* [Your objective] Of the lines below, write out exactly those from the line with "Sb 8.321 1.991 17.675" through the line with "Sb 12.153 10.34 17.463", both included, and skip the rest.

* [Recorded information]
Relaxed surfaces of ReAu11Bi6Te6Sb12 (P-3)

Miller indices refer to the conventional cell with roughly a = 9.7 Å, c = 11.6 Å. A slab's termination, or an adsorbate's site, needn't be the most stable one. Unless it was free, the lattice is the bulk crystal's, which may come from another functional.

A (10-11) slab (22 Au, 12 Bi, 2 Re, 24 Sb and 12 Te atoms), relaxed in r2SCAN with the first 36 atoms held:
72
Lattice="9.7036 0 0 4.8518 14.3849 0 0 0 26.5668" pbc="T T F"
Sb 8.447 2.264 10.731
Sb 3.673 7.121 10.7
Sb 12.106 13.116 10.694
Sb 2.417 3.495 10.792
Te 7.452 8.211 10.853
Te 8.456 11.756 10.916
Au 9.668 4.645 11.568
Au 4.852 4.73 11.626
Au 4.852 9.476 11.59
Re 9.704 9.476 11.59
Au 4.852 14.221 11.554
Au 9.739 14.306 11.612
Te 10.951 7.195 12.265
Te 11.955 10.74 12.327
Sb 2.435 1.071 12.388
Sb 6.108 2.303 12.449
Sb 7.301 5.835 12.486
Sb 6.03 11.831 12.48
Bi 9.704 3.4 14.119
Sb 3.581 4.642 14.143
Bi 4.852 8.205 14.127
Te 8.699 9.478 14.08
Bi 9.704 13.004 14.13
Sb 13.377 14.184 14.154
Au 2.441 2.211 14.95
Au 7.298 2.175 15
Au 2.426 7.021 15
Au 7.278 7.021 15
Au 7.258 11.867 15.001
Au 12.114 11.831 15.051
Sb 6.03 14.243 15.846
Bi 4.852 1.038 15.871
Te 5.856 4.564 15.92
Bi 9.704 5.837 15.874
Sb 10.974 9.4 15.858
Bi 4.852 10.642 15.881
Bi 9.399 3.122 7.083
Bi 4.57 7.909 7.118
Bi 9.365 12.752 7.092
Sb 8.04 9.296 7.303
Te 12.963 14.084 7.333
Sb 3.142 4.46 7.427
Au 2.016 2.112 8.345
Au 7.021 2.134 8.309
Au 6.922 6.944 8.271
Au 7.053 11.644 8.279
Au 11.743 11.723 8.277
Au 11.914 6.825 8.371
Bi 4.54 0.838 8.841
Bi 9.411 5.597 8.809
Bi 4.589 10.41 8.845
Sb 5.757 14.047 8.826
Sb 5.712 4.516 8.861
Te 10.502 9.326 8.966
Sb 8.321 1.991 17.675
Sb 7.078 7.975 17.684
Sb 8.21 11.524 17.73
Sb 11.928 12.697 17.761
Te 2.402 3.143 17.954
Te 3.413 6.652 17.99
Re 4.774 4.36 18.228
Au 9.53 9.084 18.24
Au 9.433 4.404 18.348
Au 9.473 13.891 18.319
Au 14.364 13.895 18.264
Au 4.593 9.137 18.374
Te 5.845 2.079 19.12
Sb 2.248 0.508 19.183
Sb 11.871 10.224 19.22
Sb 5.709 11.497 19.216
Te 6.877 5.56 19.252
Sb 10.52 6.719 19.258

A (10-11) slab (22 Au, 12 Bi, 2 Re, 24 Sb and 12 Te atoms), relaxed in r2SCAN with the first 30 atoms held:
72
Lattice="9.7036 0 0 4.8518 14.3849 0 0 0 28.122" pbc="T T F"
Te 3.848 4.569 12.241
Bi 9.704 3.295 12.287
Bi 4.852 8.095 12.29
Sb 8.525 9.275 12.315
Bi 9.704 12.875 12.28
Sb 13.285 14.118 12.303
Au 12.145 11.687 13.11
Au 2.426 2.112 13.161
Au 7.278 2.112 13.161
Au 7.262 6.922 13.211
Au 2.406 6.958 13.161
Au 7.298 11.651 13.16
Bi 4.852 0.928 14.034
Sb 6.122 4.49 14.018
Bi 9.704 5.733 14.042
Sb 10.882 9.333 14.007
Bi 4.852 10.513 14.031
Te 5.856 14.04 14.08
Sb 2.403 3.298 15.675
Sb 3.595 6.83 15.712
Sb 8.525 11.687 15.681
Sb 7.268 8.062 15.773
Te 12.304 12.778 15.834
Te 8.456 1.937 15.896
Au 4.852 4.402 16.535
Au 4.816 9.212 16.549
Au 9.739 4.487 16.593
Au 9.704 9.297 16.607
Re 4.852 14.042 16.571
Au 9.704 14.042 16.571
Te 6.239 4.43 7.447
Sb 8.376 2.883 8.475
Te 2.651 3.587 8.943
Sb 8.882 11.967 8.945
Te 3.833 7.05 8.97
Sb 7.524 8.526 9.013
Sb 12.418 13.351 9.015
Re 4.932 4.734 9.817
Au 9.827 4.816 9.804
Au 5.114 9.523 9.798
Au 9.931 14.364 9.822
Au 9.951 9.613 9.9
Au 5.077 14.258 10.021
Te 6.243 2.439 10.369
Sb 12.372 10.814 10.363
Sb 6.404 11.839 10.425
Sb 2.55 1.173 10.498
Te 7.275 6.015 10.512
Sb 11.113 7.156 10.496
Te 2.253 0.918 17.228
Te 6.084 11.77 17.237
Sb 7.284 5.61 17.289
Sb 10.881 6.89 17.32
Sb 6.002 1.977 17.465
Sb 12.153 10.34 17.463
Sb 4.114 4.401 19.241
Sb 8.609 9.441 19.214
Bi 9.939 13.027 19.232
Te 13.855 14.382 19.193
Bi 4.854 8.176 19.28
Bi 10.247 3.78 19.382
Au 12.551 11.946 19.574
Au 7.72 2.42 19.686
Au 2.421 6.423 19.682
Au 7.439 6.996 19.661
Au 2.861 2.038 19.785
Au 7.404 11.88 19.85
Sb 6.625 4.65 20.718
Bi 5.287 1.205 20.85
Bi 5.008 10.757 20.87
Sb 6.532 14.226 20.888
Bi 9.943 7.557 20.97

A (10-12) slab (33 Au, 18 Bi, 3 Re, 36 Sb and 18 Te atoms), relaxed in r2SCAN with the first 42 atoms held:
108
Lattice="9.7036 0 0 0 20.4643 0 0 0 28.5657" pbc="T T F"
Au 0 18.048 11.634
Sb 8.447 0.147 11.667
Sb 1.179 15.486 11.71
Au 4.887 18.109 11.717
Sb 2.417 1.288 12.135
Bi 0 11.519 12.054
Te 3.848 12.735 12.435
Te 1.004 7.489 12.532
Au 2.426 10.112 12.484
Au 7.278 10.112 12.484
Sb 2.435 18.935 12.832
Bi 4.852 8.704 12.913
Au 9.668 2.114 13.25
Au 4.852 2.175 13.333
Sb 3.673 4.737 13.257
Sb 6.108 20.076 13.3
Bi 4.852 16.043 13.657
Te 7.452 5.714 13.764
Sb 6.122 12.069 14.085
Au 7.262 14.63 14.134
Au 2.406 14.68 14.099
Sb 8.525 17.147 14.073
Sb 7.301 2.929 14.512
Bi 0 13.232 14.521
Te 1.247 4.286 14.757
Re 0 6.661 14.881
Au 4.852 6.661 14.881
Te 8.456 9.035 15.005
Bi 0 0.089 15.24
Sb 2.403 10.392 15.249
Au 2.441 19.156 15.627
Sb 3.581 1.253 15.677
Sb 1.179 16.638 15.688
Au 7.298 19.106 15.662
Te 2.251 7.607 15.997
Bi 4.852 17.743 16.104
Au 4.852 11.147 16.428
Sb 6.03 8.585 16.505
Au 0.035 11.207 16.511
Sb 3.595 13.71 16.461
Bi 4.852 4.617 16.849
Sb 7.268 14.851 16.93
Bi 4.638 17.528 6.969
Te 8.164 19.462 7.627
Te 5.736 14.71 7.733
Bi 9.627 15.379 7.818
Sb 7.473 8.294 8.023
Au 7.263 16.928 7.97
Au 2.168 16.956 8.136
Sb 8.226 5.414 8.342
Sb 8.801 11.758 8.331
Bi 9.412 2.283 8.433
Sb 1.102 6.648 8.584
Te 2.784 12.689 8.846
Au 0.161 9.261 8.921
Au 5.11 9.142 9.093
Sb 0.858 19.055 9.147
Au 7.019 0.888 9.327
Sb 3.368 3.438 9.265
Bi 4.577 19.798 9.317
Au 2.125 1.005 9.369
Sb 2.612 10.017 9.738
Te 6.341 11.451 9.779
Au 0.105 13.606 10.051
Re 4.916 13.697 10.126
Te 3.599 15.958 10.317
Bi 4.749 6.765 10.464
Sb 5.792 2.883 10.734
Sb 7.284 17.279 10.671
Au 7.203 5.335 10.915
Au 2.244 5.453 10.895
Bi 9.625 3.857 11.001
Sb 8.177 8.003 10.963
Te 7.163 14.503 11.289
Au 2.438 3.259 17.132
Au 7.286 3.145 17.246
Te 8.661 5.941 17.257
Te 5.758 0.531 17.4
Sb 7.252 12.031 17.475
Bi 0.09 1.876 17.692
Sb 1.212 13.267 17.972
Au 4.789 15.605 18.075
Au 9.676 15.711 18.064
Sb 8.407 18.159 18.121
Au 7.566 8.109 18.729
Te 2.524 19.098 18.766
Au 2.484 7.685 18.938
Sb 4.008 10.034 18.943
Bi 0.449 9.901 19.092
Sb 2.4 4.716 19.381
Bi 5.066 6.449 19.397
Sb 2.397 16.277 19.387
Au 9.661 20.098 19.548
Re 4.892 20.022 19.553
Te 6.009 17.649 19.665
Sb 0.045 6.692 19.854
Sb 7.258 3.163 20.005
Au 2.587 12.057 19.968
Au 7.34 12.269 20.166
Bi 4.858 13.678 20.248
Au 4.711 3.827 20.403
Au 0.071 3.939 20.481
Sb 6.424 9.767 20.515
Sb 8.567 14.711 20.517
Te 7.172 0.384 20.727
Te 3.758 1.392 21.072
Sb 0.905 1.497 21.236
Bi 0.197 12.312 21.48

A (10-10) slab (22 Au, 12 Bi, 2 Re, 24 Sb and 12 Te atoms), relaxed in r2SCAN with the first 41 atoms held:
72
Lattice="9.7036 0 0 0 11.675 0 0 0 31.9144" pbc="T T F"
Bi 0 0.45 12.081
Bi 0 3.454 12.081
Sb 7.268 6.355 12.126
Au 4.816 7.742 12.084
Au 0 7.845 12.081
Sb 2.449 9.244 12.134
Sb 6.122 2.431 12.788
Sb 3.595 5.32 12.796
Au 2.426 0 13.482
Au 7.278 0 13.482
Sb 1.257 6.355 14.168
Sb 8.433 9.244 14.176
Sb 2.403 2.431 14.829
Sb 7.287 5.32 14.837
Au 4.852 3.83 14.882
Au 0.035 3.933 14.88
Bi 4.852 8.221 14.882
Bi 4.852 11.225 14.882
Te 1.004 10.218 15.664
Te 8.456 1.457 15.804
Au 2.446 7.742 16.312
Au 7.293 7.742 16.251
Sb 6.03 2.431 17.03
Sb 3.673 5.32 17.014
Te 2.251 1.457 17.543
Re 0 0 17.683
Au 4.852 0 17.683
Bi 0 4.348 17.683
Bi 0 7.327 17.683
Te 7.452 10.218 17.824
Sb 3.673 9.244 18.337
Sb 6.03 6.355 18.353
Au 2.411 3.933 19.116
Au 7.258 3.933 19.055
Te 1.247 10.218 19.563
Te 8.699 1.457 19.703
Bi 4.852 0.45 20.485
Bi 4.852 3.454 20.485
Sb 2.417 6.355 20.53
Au 9.668 7.742 20.487
Au 4.852 7.845 20.485
Te 3.95 1.618 7.593
Te 5.584 9.599 7.675
Sb 1.374 2.491 8.481
Au 7.17 7.574 8.584
Sb 8.43 5.257 8.672
Te 7.248 1.298 8.995
Bi 4.843 4.254 9.047
Bi 4.115 7.383 9.21
Au 0.124 0.174 9.308
Te 2.547 10.335 9.442
Re 4.971 11.596 9.44
Sb 1.085 6.203 10.047
Sb 8.688 9.352 9.978
Au 2.475 3.857 10.668
Au 7.199 3.881 10.715
Te 3.897 1.442 11.342
Te 6.187 10.159 11.276
Sb 7.298 9.286 20.801
Sb 1.476 2.334 21.223
Sb 8.275 5.392 21.219
Au 2.389 11.501 21.845
Au 7.29 0.189 21.851
Sb 6.079 6.552 22.669
Sb 3.664 9.246 22.711
Au 9.248 3.43 22.817
Au 1.423 7.86 22.948
Sb 2.061 5.064 23.136
Au 4.637 4.163 23.153
Bi 9.655 0.539 23.413
Sb 6.804 2.433 23.4
Bi 8.416 8.396 23.44

A (11-21) slab (33 Au, 18 Bi, 3 Re, 36 Sb and 18 Te atoms), relaxed in r2SCAN with the first 36 atoms held:
108
Lattice="15.1811 0 0 -5.8775 13.9972 0 0 0 27.4316" pbc="T T F"
Te 8.985 1.862 11.74
Bi 12.647 1.684 11.783
Te 7.542 5.246 11.931
Te 11.221 5.058 11.965
Au 0.169 6.614 11.981
Au 4.91 13.551 11.974
Sb 4.409 7.964 12.101
Bi 2.981 11.473 12.126
Sb 8.246 8.037 12.165
Sb 6.769 11.46 12.173
Au 4.715 5.236 12.734
Au 9.403 12.285 12.739
Sb 1.358 2.515 13.244
Sb 5.086 2.498 13.211
Sb -3.11 12.943 13.296
Bi 0.671 13.008 13.278
Re 9.304 3.907 13.451
Au -1.226 10.905 13.451
Bi -3.123 8.803 13.624
Sb 0.659 8.868 13.606
Sb -1.66 5.315 13.691
Sb 2.068 5.298 13.658
Au 13.892 2.577 14.168
Au 3.327 9.526 14.163
Sb 5.961 10.35 14.729
Sb 4.484 13.774 14.737
Bi 9.749 10.338 14.776
Sb 8.321 13.847 14.802
Au 3.257 1.199 14.921
Te 7.386 2.756 14.937
Au 7.82 8.26 14.928
Te 11.066 2.567 14.971
Bi 5.96 6.129 15.12
Te 9.622 5.952 15.162
Au -2.776 6.891 15.691
Au 1.876 13.889 15.691
Bi 0.807 10.077 7.093
Te -3.15 9.551 7.408
Te -0.987 12.507 7.352
Te -4.748 13.022 7.441
Sb 0.943 5.931 7.648
Bi 12.533 5.651 7.713
Au -0.884 7.96 7.725
Sb 1.096 1.951 7.802
Sb 13.43 1.629 7.902
Au 9.01 0.731 8.382
Au 7.736 12.889 8.443
Bi 10.06 7.36 8.54
Au 3.445 6.429 8.596
Sb 6.044 7.013 8.6
Bi 6.37 2.606 8.729
Sb 8.059 10.195 8.679
Sb 4.366 10.319 8.813
Sb 9.754 3.161 9.125
Au 7.83 5.075 9.112
Re -2.944 11.754 9.075
Sb 5.133 13.056 9.207
Sb 1.142 13.191 9.159
Au 12.551 3.605 9.68
Au 1.722 10.546 9.731
Sb 0.025 4.547 10.046
Bi 4.045 4.123 10.134
Sb -1.819 7.663 10.348
Sb 2.064 7.91 10.411
Au 1.704 2.348 10.467
Au 6.307 9.157 10.514
Te 10.298 10.717 10.504
Bi 14.98 0.204 10.637
Te -1.137 10.492 10.564
Te -2.531 13.904 10.602
Au 6.1 0.928 11.139
Au 10.794 7.882 11.219
Bi 3.635 7.645 16.217
Te 0.06 7.872 16.299
Au 1.82 5.469 16.412
Te -1.356 11.29 16.376
Au 6.436 12.679 16.403
Te 2.358 11.076 16.464
Sb -4.524 13.873 16.495
Sb 5.21 0.106 16.599
Bi -0.473 3.618 16.72
Sb 3.45 3.244 16.883
Au -4.207 11.236 17.179
Au 6.042 4.223 17.287
Sb 11.483 8.571 17.71
Sb 7.538 8.728 17.712
Au 10.787 2.801 17.822
Sb 8.775 4.69 17.775
Re 0.402 9.974 17.862
Bi 12.376 5.157 18.12
Sb 8.339 11.482 18.138
Bi 8.655 0.948 18.189
Sb 4.797 11.375 18.189
Sb 12.623 0.843 18.29
Au 0.045 1.369 18.362
Au 4.945 8.696 18.536
Au 9.5 7.093 18.584
Sb 2.249 5.863 19.111
Sb 5.169 6.048 19.212
Au -1.589 13.819 19.237
Sb 2.524 1.898 19.309
Bi 6.047 2.152 19.275
Au -0.316 5.158 19.301
Te 2.222 8.732 19.509
Te -1.601 9.163 19.537
Au 2.886 12.541 19.548
Bi -3.335 11.681 19.822
Te 0.355 11.935 19.867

* [Worked solution]
Sb 8.321 1.991 17.675
Sb 7.078 7.975 17.684
Sb 8.21 11.524 17.73
Sb 11.928 12.697 17.761
Te 2.402 3.143 17.954
Te 3.413 6.652 17.99
Re 4.774 4.36 18.228
Au 9.53 9.084 18.24
Au 9.433 4.404 18.348
Au 9.473 13.891 18.319
Au 14.364 13.895 18.264
Au 4.593 9.137 18.374
Te 5.845 2.079 19.12
Sb 2.248 0.508 19.183
Sb 11.871 10.224 19.22
Sb 5.709 11.497 19.216
Te 6.877 5.56 19.252
Sb 10.52 6.719 19.258

A (10-11) slab (22 Au, 12 Bi, 2 Re, 24 Sb and 12 Te atoms), relaxed in r2SCAN with the first 30 atoms held:
72
Lattice="9.7036 0 0 4.8518 14.3849 0 0 0 28.122" pbc="T T F"
Te 3.848 4.569 12.241
Bi 9.704 3.295 12.287
Bi 4.852 8.095 12.29
Sb 8.525 9.275 12.315
Bi 9.704 12.875 12.28
Sb 13.285 14.118 12.303
Au 12.145 11.687 13.11
Au 2.426 2.112 13.161
Au 7.278 2.112 13.161
Au 7.262 6.922 13.211
Au 2.406 6.958 13.161
Au 7.298 11.651 13.16
Bi 4.852 0.928 14.034
Sb 6.122 4.49 14.018
Bi 9.704 5.733 14.042
Sb 10.882 9.333 14.007
Bi 4.852 10.513 14.031
Te 5.856 14.04 14.08
Sb 2.403 3.298 15.675
Sb 3.595 6.83 15.712
Sb 8.525 11.687 15.681
Sb 7.268 8.062 15.773
Te 12.304 12.778 15.834
Te 8.456 1.937 15.896
Au 4.852 4.402 16.535
Au 4.816 9.212 16.549
Au 9.739 4.487 16.593
Au 9.704 9.297 16.607
Re 4.852 14.042 16.571
Au 9.704 14.042 16.571
Te 6.239 4.43 7.447
Sb 8.376 2.883 8.475
Te 2.651 3.587 8.943
Sb 8.882 11.967 8.945
Te 3.833 7.05 8.97
Sb 7.524 8.526 9.013
Sb 12.418 13.351 9.015
Re 4.932 4.734 9.817
Au 9.827 4.816 9.804
Au 5.114 9.523 9.798
Au 9.931 14.364 9.822
Au 9.951 9.613 9.9
Au 5.077 14.258 10.021
Te 6.243 2.439 10.369
Sb 12.372 10.814 10.363
Sb 6.404 11.839 10.425
Sb 2.55 1.173 10.498
Te 7.275 6.015 10.512
Sb 11.113 7.156 10.496
Te 2.253 0.918 17.228
Te 6.084 11.77 17.237
Sb 7.284 5.61 17.289
Sb 10.881 6.89 17.32
Sb 6.002 1.977 17.465
Sb 12.153 10.34 17.463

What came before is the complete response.